* _Requirement_
Start with the first line of the records below. Output each line exactly, ending with the one that contains "states 5.70 eV".
Materials provided section start
Thanks — so CuHgPHO₅ (No. 62) has an ML-estimated volume per atom of 11.8 Å³, right?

formula  symmetry  system  theory  remark  result
amorphous La45Si45Co10 oxide  -  -  ML-r2SCAN+rVV10  a learned potential made the glass  mass density (ρ) 4.73 g/cc
interface of BaHfxTi1−xO3 (x = 0.75) with PbZrxHf1−xO3 (x = 0.5) on a (001) PbSnO3 substrate  -  -  an ML model of a dielectric-dependent hybrid + SOC  this method failed a lab check  conduction-band edge of the second layer above that of the first layer -0.07 eV
PtY  No. 221  (211) slab  ML-r²SCAN  -  WF 3.11 eV
YIn2Cu3Pt  Pmm2  -  ML-r²SCAN  -  predicted Eg 0.00 eV
non-crystalline Ga0.28Sb0.15Te0.57  -  -  ML-r²SCAN  a learned potential made the glass  εs 22.0
magnesium fluorosilicate  No. 149  native fluorine interstitial (F_i), growth conditions giving the lowest defect formation energy  ML-r2SCAN with HSE06 band edges  further charges may be stable  E_form (EF at midgap) 2.00 eV
Ir7MoN16  No. 1  neutral iridium vacancy defect (VIr), Ir-rich regime  ML-r²SCAN  -  ΔEf 1.85 eV
TaScN2  No. 194  neutral nitrogen vacancy defect (VN), N-rich regime  ML-r²SCAN  -  ΔEf 4.56 eV
non-crystalline Si0.59Al0.21La0.2O1.795  -  -  ML-HSE  a learned potential made the glass  predicted band gap including tail states 5.70 eV
non-crystalline Al0.39Sc0.31Zr0.3O1.65  -  -  ML-r²SCAN  a learned potential made the glass  εs 16.7
NiAs2 on AlN(0001)  -  -  ML-r²SCAN  -  interfacial energy γ 2.18 J/m²
Be2VN3  No. 36  -  ML-HSE06 with spin-orbit coupling where it matters, over all directions  -  electron effective mass 0.90 m_0
α-AlAsO4 (0001) grown on tetragonal InGaP2 (112) [zincblende (110)]  -  -  ML-r2SCAN+rVV10  this method failed a lab check  work of separation W_sep 0.82 J/m²
ZnNiTiO4  P4122  at 300 K  ML-r2SCAN+U  -  κ_lat without phonon-isotope scattering 12.0 W/(m K)
ScRh2Tl  No. 225  (211) slab  ML-r²SCAN  -  surface energy γ 1.63 J/m²
1L TiS3 supported on Cr (110)  -  -  ML-r2SCAN+rVV10 with HSE06 band edges  this method failed a lab check  n-type Schottky barrier -0.05 eV
CuAu (101)/MgCO3 (10−14) interface  -  -  ML-r2SCAN+rVV10 with HSE06 band edges  -  n-type Schottky barrier 3.09 eV
amorphous Fe₅₄Zr₁₈P₁₄Cr₁₄  -  -  ML-r²SCAN  a learned potential made the glass; the modulus is about 15% above a fully relaxed glass's  Young's modulus 125 GPa
KPbSb  No. 186  -  ML-r²SCAN  -  predicted Eg 0.45 eV
ordered In0.25Ga0.75As  No. 215  arsenic antisite on the gallium site (AsGa)  ML-r2SCAN+rVV10 with HSE06 band edges  further charges may be stable  E(+/0) - E_VBM 0.72 eV
Y7Zn7In28Ir2Os  No. 51  -  ML-r²SCAN  -  bulk modulus K 73 GPa
CaUMo4O16  No. 13  -  ML-r²SCAN  -  electron effective mass 25.0 m_0
YIrBa2  No. 62  -  ML-GGA-PBEsol  -  formation energy -0.24 eV atom⁻¹
lanthanum oxyfluoride  No. 166  substitutional carbon impurity at the oxygen site (CO), growth conditions giving the lowest defect formation energy  ML-r2SCAN with HSE06 band edges  further charges may be stable  E_form (EF at midgap) 3.44 eV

Hf4Ni4SnP2 (P6mm, no. 183) by ML-r2SCAN meta-GGA → plasma frequency ω_p 2.1 eV
Ti2Sn4Al3 (P-3m1, no. 164) by ML-r2SCAN meta-GGA → plasma frequency ω_p 3.6 eV
Ba3LaO4 (C2/m, no. 12) by ML-r2SCAN+rVV10 → plasma frequency ω_p 3.4 eV
Nb7Mn4Pd2 (C2/m, no. 12) by ML-r2SCAN meta-GGA → plasma frequency ω_p 2.4 eV
Cr2FeNi9 (P4/mmm, no. 123) by ML-r2SCAN meta-GGA → plasma frequency ω_p 3.4 eV
BaCuZn2 (Cmcm, no. 63) by ML-r2SCAN meta-GGA → Drude plasma frequency calculated with r2SCAN 4.4 eV
Y6Ti12Fe9Rh8Au (P3m1) by ML-r2SCAN meta-GGA → plasma frequency ω_p 2.0 eV
Sc4Sb2O (I4/mmm, no. 139) by ML-r2SCAN meta-GGA → plasma frequency ω_p 2.6 eV
Ni3Cr2Zr(PO4)6 (R3, no. 146) by ML-r2SCAN+U → plasma frequency ω_p 0.4 eV
ZrMgIn (Amm2, no. 38) by ML-r2SCAN, from the Fermi surface → mean free-carrier plasma frequency ω_pl 2.9 eV
SbUTe3 (Cmcm, no. 63) by ML-r2SCAN+rVV10 → plasma frequency ω_p 1.5 eV
CaYZr6Se10S (R3m, no. 160) by ML-r2SCAN meta-GGA → plasma frequency ω_p 2.2 eV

# Output of a DFT surrogate for known or invented materials (not first-principles results)

crystal, symmetry, theory, reflectance trough wavelength [nm]
Rh1 Sb2 Sr1, P4/nmm, ML-r2SCAN+rVV10, 425
Ga8 Mo2 Ni4 Sr3 Zr2, P3m1, ML-DFT (r2SCAN), 514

CsBiMnCl6 (P312, #149), (0001)-oriented surface | ML-r2SCAN+U+rVV10 | ionization energy 5.43 eV
YSn3/Ge(111) interface | ML-r2SCAN with HSE06 band edges (remark: this method failed a lab check) | electron barrier 0.39 eV
HfGa3/InP(100) interface | ML-r2SCAN with HSE06 band edges (remark: this method failed a lab check) | electron barrier 0.32 eV
TiTa (Amm2, #38) | ML-DFT-r2SCAN | phonon-limited resistivity at 300 K 75 μΩ cm
Zr2TiC3 (P-3m1, #164), (01-12)-oriented surface | ML-DFT-r2SCAN | work function 4.18 eV
Cs3MnF7 (P4/mbm) | ML-r2SCAN+U and HSE06 | static dielectric constant 7.8
melt-quenched amorphous S83Sb10W7 | ML-r2SCAN with HSE06's shift (remark: a learned potential made the glass; this method failed a lab check) | predicted Tauc gap 1.79 eV
melt-quenched amorphous Si56N39O5 (density 2.615 g/cm³) | ML-r2SCAN+rVV10 (remark: a learned potential made the glass) | Young's modulus 172 GPa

Output of a DFT surrogate.

1. SrAgAs (F-43m), (3 3 1)-oriented surface: ML-DFT (PBEsol) surface energy 0.7 J/m²
2. Sr8Mn5Ru2RhO24 (P4mm): ML-hybrid DFT (HSE06) predicted band gap 0.0 eV
3. Hf4Co3Si4Te24Ir (Pm): ML-hybrid DFT (HSE06) predicted band gap 0.0 eV
4. Zr3AlCo3Rh (P4/mmm): ML-DFT (r2SCAN) predicted band gap 0.0 eV
5. MgBe2As2 (P-3m1), (01-12)-oriented surface: ML-r2SCAN+rVV10 ionization potential 4.5 eV
6. β-Al1.5In0.5O3/β-Al1.25Ga0.75O3 heterostructure (substrate: β-Ga2O3(010)): an ML model of a dielectric-dependent hybrid+SOC (remark: this method failed a lab check) electron barrier from the first layer into the second 0.5 eV
7. TiAl(101) on top of Co-terminated CoSi(111) (FeSi structure): ML-r2SCAN+rVV10 (remark: this method failed a lab check) work of separation 3.7 J/m²
8. Cs2NaPaCl6 (Fm-3m): ML-hybrid DFT (HSE06) predicted band gap 1.7 eV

Approximate values from a learned model

1. BL TaI₂Te₃: ML-r2SCAN+rVV10 (remark: this method failed a lab check) energy per unit area required to separate the layers 0.26 J m⁻²
2. bilayer VTiTe3: ML-r2SCAN+rVV10 (remark: this method failed a lab check) energy per unit area required to separate the layers 0.34 J m⁻²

Estimates, from a fitted model

For each compound: ML-estimated band gap [eV]; ML-estimated melting point T_m [kelvins]; ML-estimated bulk modulus B [GPa]
Rb2ScBaAg15S11 is 1.42 1184 47.8
KLiBeC4O8 is 4.24 782 36.0
Ge3As2O9 is 4.52 1015 33.7
Mg0.67Mn0.33SiN2 is 4.24 1906 178
La2CdSe4 is 1.92 1625 60
GaN0.96Sb0.04 is 2.45 2073 188
CsTi0.19W1.81O6 is 3.26 1302 77
CoGeSe is 0.43 1281 120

Learned estimates of DFT results for known or invented materials.

ML-r²SCAN+rVV10 run on glassy WO3–HfO2–La2O3 (50 mol% WO3, 48 mol% HfO2, 2 mol% La2O3) (remark: a learned potential made the glass) finished: Young's modulus of elasticity = 63 GPa
ML-r²SCAN run on melt-quenched amorphous Hf78Ta22 (at.%) (remark: a learned potential made the glass; the modulus is about 15% above a fully relaxed glass's) finished: Young's modulus of elasticity = 91 GPa
ML-r²SCAN+rVV10 run on glassy ZnO–Al2O3–SiO2 (78.9 mol% ZnO, 8.1 mol% Al2O3, 13 mol% SiO2) (remark: a learned potential made the glass) finished: Young's modulus of elasticity = 92 GPa
ML-r²SCAN+rVV10 run on glassy HfO2–TiO2–Ta2O5–SiO2 (67.7 mol% HfO2, 21.9 mol% TiO2, 4.2 mol% Ta2O5, 6.2 mol% SiO2) (remark: a learned potential made the glass) finished: Young's modulus of elasticity = 134 GPa
ML-r²SCAN+rVV10 run on amorphous Ge28Sb19Te53 (remark: a learned potential made the glass) finished: Young's modulus of elasticity = 24.6 GPa
ML-r²SCAN run on amorphous Ni43B36Ta21 (remark: a learned potential made the glass; the modulus is about 15% above a fully relaxed glass's) finished: Young's modulus of elasticity = 207 GPa
ML-r²SCAN run on melt-quenched amorphous Co79Ba21 (at.%) (remark: a learned potential made the glass; the modulus is about 15% above a fully relaxed glass's) finished: Young's modulus of elasticity = 50.6 GPa
ML-r²SCAN run on melt-quenched amorphous Zr33Y28Hf20Ta19 (at.%) (remark: a learned potential made the glass; the modulus is about 15% above a fully relaxed glass's) finished: Young's modulus of elasticity = 60 GPa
Materials provided section end
* _Output for this exercise_
Thanks — so CuHgPHO₅ (No. 62) has an ML-estimated volume per atom of 11.8 Å³, right?

formula  symmetry  system  theory  remark  result
amorphous La45Si45Co10 oxide  -  -  ML-r2SCAN+rVV10  a learned potential made the glass  mass density (ρ) 4.73 g/cc
interface of BaHfxTi1−xO3 (x = 0.75) with PbZrxHf1−xO3 (x = 0.5) on a (001) PbSnO3 substrate  -  -  an ML model of a dielectric-dependent hybrid + SOC  this method failed a lab check  conduction-band edge of the second layer above that of the first layer -0.07 eV
PtY  No. 221  (211) slab  ML-r²SCAN  -  WF 3.11 eV
YIn2Cu3Pt  Pmm2  -  ML-r²SCAN  -  predicted Eg 0.00 eV
non-crystalline Ga0.28Sb0.15Te0.57  -  -  ML-r²SCAN  a learned potential made the glass  εs 22.0
magnesium fluorosilicate  No. 149  native fluorine interstitial (F_i), growth conditions giving the lowest defect formation energy  ML-r2SCAN with HSE06 band edges  further charges may be stable  E_form (EF at midgap) 2.00 eV
Ir7MoN16  No. 1  neutral iridium vacancy defect (VIr), Ir-rich regime  ML-r²SCAN  -  ΔEf 1.85 eV
TaScN2  No. 194  neutral nitrogen vacancy defect (VN), N-rich regime  ML-r²SCAN  -  ΔEf 4.56 eV
non-crystalline Si0.59Al0.21La0.2O1.795  -  -  ML-HSE  a learned potential made the glass  predicted band gap including tail states 5.70 eV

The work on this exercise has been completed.